Required action
Using the data below, output the first line and every line after it up to and including the line containing "According to r2SCAN+rVV10 shifted to the HSE06 gap, C8H18MnN16O6", exactly as written and with nothing added.

^^^^

At the r2SCAN+rVV10 shifted to the HSE06 gap level, AgSe3SrY in P21/m shows a principal refractive index at 589 nm (axis inclined 17° to c) of 2.72, a refractive index at 589 nm in a direction 31° from the a axis of 2.76 and a refractive index for 589 nm light polarised parallel to the b-axis of 2.82.
According to r2SCAN+U shifted to the HSE06 gap, Ba3Fe2MnO8 in P-3m1 has a refractive index perpendicular to the c axis at 589 nm of 2.65 and a n (E ∥ c, λ = 589 nm) of 2.79.
According to r2SCAN+rVV10 shifted to the HSE06 gap, SiTa2Te4 in P21/c has a refractive index (589 nm, nearly ⊥ ab plane) of 3.73, a refractive index at 589 nm in a direction 5° from the a axis of 4.61 and a refractive index for 589 nm light polarised parallel to the b-axis of 4.47.
According to r2SCAN+rVV10 shifted to the HSE06 gap, C8H18MnN16O6 in P-1 has a refractive index n for 589 nm light polarised nearly perpendicular to (010) of 1.48, a refractive index at 589 nm in a direction 30° from the a axis of 1.73 and a principal refractive index at 589 nm (axis inclined 31° to c) of 2.02.
At the r2SCAN shifted to the HSE06 gap + SOC level, BiInS5Sn2 in Cmc21 shows an a-axis refractive index at 589 nm of 4.40, a refractive index for 589 nm light polarised parallel to the b-axis of 3.85 and a n (E ∥ c, λ = 589 nm) of 4.42.
According to r2SCAN+rVV10 shifted to the HSE06 gap, HoRb2SmTe4 in P2/m has a n(589 nm, E ⊥ ab) of 2.59, an a-axis refractive index at 589 nm of 2.90 and a refractive index for 589 nm light polarised parallel to the b-axis of 2.90.
According to r2SCAN+rVV10 shifted to the HSE06 gap, RbMgAsS3 in P21/m has a n (E ∥ c, λ = 589 nm) of 2.31, an index of refraction for 589 nm light polarized perpendicular to the bc-plane of 2.83 and a refractive index for 589 nm light polarised parallel to the b-axis of 3.19.
At the r2SCAN+rVV10 shifted to the HSE06 gap level, AuBr2Cl2Rb2 in P-1 shows an index of refraction at 43° to the b-axis for a wavelength of 589 nm of 1.39, a principal refractive index at 589 nm (axis inclined 39° to c) of 1.67 and a refractive index at 589 nm in a direction 41° from the a axis of 1.78.
At the r2SCAN shifted to the HSE06 gap level, BaClO4Tc in C2/m shows a refractive index for 589 nm light polarised parallel to the b-axis of 1.85, a n(589 nm, E ⊥ ab) of 1.90 and an a-axis refractive index at 589 nm of 1.93.
At the r2SCAN shifted to the HSE06 gap level, Cs2O12ThU3 in R-3m shows a refractive index perpendicular to the c axis at 589 nm of 2.00 and a n (E ∥ c, λ = 589 nm) of 1.99.
According to r2SCAN shifted to the HSE06 gap + SOC, Tl3I2Cl in C2/c has a refractive index for 589 nm light polarised parallel to the b-axis of 2.63, a n (E ∥ c, λ = 589 nm) of 2.64 and an index of refraction for 589 nm light polarized perpendicular to the bc-plane of 2.65.
At the r2SCAN shifted to the HSE06 gap level, Cs2O7Pb2Si2 in P-3m1 shows a refractive index perpendicular to the c axis at 589 nm of 1.92 and a n (E ∥ c, λ = 589 nm) of 1.85.
At the r2SCAN+rVV10 shifted to the HSE06 gap level, Cl2CsCuF in Fmmm shows an a-axis refractive index at 589 nm of 2.79, a refractive index for 589 nm light polarised parallel to the b-axis of 2.25 and a n (E ∥ c, λ = 589 nm) of 1.69.
At the r2SCAN+U shifted to the HSE06 gap level, BaMnO4Sr in I4mm shows a refractive index perpendicular to the c axis at 589 nm of 2.63 and a n (E ∥ c, λ = 589 nm) of 2.38.
According to r2SCAN shifted to the HSE06 gap, CsF6Rh in R-3 has a refractive index perpendicular to the c axis at 589 nm of 2.19 and a n (E ∥ c, λ = 589 nm) of 2.01.
According to r2SCAN+U shifted to the HSE06 gap, F4GaV in C2/c has a principal refractive index at 589 nm (axis inclined 41° to c) of 1.88, a refractive index for 589 nm light polarised parallel to the b-axis of 1.93 and a refractive index at 589 nm in a direction 25° from the a axis of 2.00.
According to r2SCAN+rVV10 shifted to the HSE06 gap, BiS2 in P21 has a refractive index for 589 nm light polarised parallel to the b-axis of 3.99, a n(589 nm, E ⊥ ab) of 4.19 and an a-axis refractive index at 589 nm of 4.45.
According to r2SCAN shifted to the HSE06 gap, BaSrLa4O8 in Pmc21 has an a-axis refractive index at 589 nm of 2.04, a refractive index for 589 nm light polarised parallel to the b-axis of 2.03 and a n (E ∥ c, λ = 589 nm) of 2.01.
According to r2SCAN+rVV10 shifted to the HSE06 gap, C4H10I3NZr in P-1 has an index of refraction at 43° to the b-axis for a wavelength of 589 nm of 2.01, a refractive index at 589 nm in a direction 10° from the a axis of 2.11 and a principal refractive index at 589 nm (axis inclined 45° to c) of 2.15.
At the r2SCAN+U shifted to the HSE06 gap level, Bi6Fe4O24Zn3 in P-1 shows a principal refractive index at 589 nm (axis inclined 40° to c) of 2.86, an index of refraction at 36° to the b-axis for a wavelength of 589 nm of 2.93 and a refractive index at 589 nm in a direction 46° from the a axis of 3.08.
According to r2SCAN+rVV10 shifted to the HSE06 gap, C13H14N2 in P-1 has a refractive index at 589 nm in a direction 40° from the a axis of 1.62, an index of refraction at 45° to the b-axis for a wavelength of 589 nm of 1.86 and a principal refractive index at 589 nm (axis inclined 11° to c) of 2.04.
According to r2SCAN shifted to the HSE06 gap, NaS2Sm in R-3m has a refractive index perpendicular to the c axis at 589 nm of 2.39 and a n (E ∥ c, λ = 589 nm) of 2.24.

^^^^

Result of this task
At the r2SCAN+rVV10 shifted to the HSE06 gap level, AgSe3SrY in P21/m shows a principal refractive index at 589 nm (axis inclined 17° to c) of 2.72, a refractive index at 589 nm in a direction 31° from the a axis of 2.76 and a refractive index for 589 nm light polarised parallel to the b-axis of 2.82.
According to r2SCAN+U shifted to the HSE06 gap, Ba3Fe2MnO8 in P-3m1 has a refractive index perpendicular to the c axis at 589 nm of 2.65 and a n (E ∥ c, λ = 589 nm) of 2.79.
According to r2SCAN+rVV10 shifted to the HSE06 gap, SiTa2Te4 in P21/c has a refractive index (589 nm, nearly ⊥ ab plane) of 3.73, a refractive index at 589 nm in a direction 5° from the a axis of 4.61 and a refractive index for 589 nm light polarised parallel to the b-axis of 4.47.
According to r2SCAN+rVV10 shifted to the HSE06 gap, C8H18MnN16O6 in P-1 has a refractive index n for 589 nm light polarised nearly perpendicular to (010) of 1.48, a refractive index at 589 nm in a direction 30° from the a axis of 1.73 and a principal refractive index at 589 nm (axis inclined 31° to c) of 2.02.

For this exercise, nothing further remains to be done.